### WHAT THE TASK ASKS
When you reach the line containing "dielectric constant 6.9" in the entries below, repeat it and each line after it exactly until the entries end.

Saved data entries
Predictions of a model fitted to DFT for real and hypothetical materials (not simulated directly):

- BaZnTl (Pnma), (101) surface: ML-DFT (r2SCAN) work function Φ 2.23 eV
- CaFe2O4-type BaLa<sub>2</sub>O<sub>4</sub>, migration of the oxygen vacancy, ion charge: -2, path: the easiest: ML-HSE06 on a learned potential's paths migration barrier 0.39 eV
- Ba<sub>2</sub>DyV<sub>3</sub>O<sub>11</sub> (P2<sub>1</sub>/c, #14), (010) surface plane: ML-DFT (r2SCAN) surface formation energy 0.59 J m⁻²
- Y<sub>3</sub>Al<sub>5</sub>O<sub>12</sub> (YAG) (Ia-3d, #230), magnesium incorporated on the yttrium sublattice (MgY): ML-DD-RSH-CAM (remark: further charges may be stable) trap level E<sub>t</sub> − E<sub>v</sub> (0/−) 2.45 eV
- Ca4Mg9GaAg3Bi4 (P1): ML-optB86b-vdW enthalpy of formation -0.37 eV/atom
- HfC deposited on Ga<sub>2</sub>AsP(001): ML-DFT (r2SCAN) energy per unit interface area 0.71 J m⁻²
- NbN(100) contact to MoSSe monolayer (Se side down): ML-r2SCAN+rVV10 with HSE06 band edges (remark: this method failed a lab check) n-type Schottky barrier height 0.35 eV
- TiN(001)/tetragonal zirconia-type HfO<sub>2</sub>(001) interface: ML-r2SCAN+rVV10 (remark: this method failed a lab check) ideal work of separation (W<sub>sep</sub>) 1.13 J m⁻²
- W (Pm-3n), dilute Fe solute: ML-DFT (r2SCAN) ΔH<sub>sol</sub> (elemental solute reference) 0.68 eV
- melt-quenched amorphous Te-Sc-O (cation ratio Te:Sc = 61:39): ML-r2SCAN+rVV10 (remark: a learned potential made the glass) ΔE<sub>form</sub> -2.02 eV/atom
- tetragonal SnO<sub>2</sub>(101)/hexagonal K<sub>3</sub>Sb(0001): ML-r2SCAN+rVV10 with HSE06 band edges hole barrier from SnO<sub>2</sub> into K<sub>3</sub>Sb -2.82 eV
- SrCu2Au4 (I4/mmm): ML-DFT (r2SCAN) estimated energy gap 0.00 eV
- Li<sub>2</sub>Y<sub>7</sub>Bi<sub>6</sub>S<sub>3</sub>O<sub>18</sub> (P-6c2, #188): ML-DFT (r2SCAN) plasma frequency 1.34 eV
- Si<sub>2</sub>MoSe<sub>2</sub>O<sub>4</sub> (C2/c, #15): ML-r2SCAN+U enthalpy of formation -2.00 eV/atom
- OsTc<sub>7</sub>N<sub>4</sub> (P-3m1, #164), Tc_Os + Os_Tc antisite pair, charge: 0: ML-DFT (r2SCAN) energy required to interchange two atoms on nearby lattice sites -0.03 eV
- Zn<sub>2</sub>B<sub>2</sub>O<sub>5</sub> (P2<sub>1</sub>, #4): ML-DFT (r2SCAN) total (electronic + ionic) dielectric constant 6.9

# Values estimated by a neural network for possibly hypothetical materials (not simulated directly)

formula; symmetry; functional; estimated bandgap energy [eV]
Ca5SiSnSb2P4; P21/m, monoclinic; ML-DD-r2SCANH with spin-orbit coupling; 0.89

### ANSWER TO THIS TASK
- Zn<sub>2</sub>B<sub>2</sub>O<sub>5</sub> (P2<sub>1</sub>, #4): ML-DFT (r2SCAN) total (electronic + ionic) dielectric constant 6.9

# Values estimated by a neural network for possibly hypothetical materials (not simulated directly)

formula; symmetry; functional; estimated bandgap energy [eV]
Ca5SiSnSb2P4; P21/m, monoclinic; ML-DD-r2SCANH with spin-orbit coupling; 0.89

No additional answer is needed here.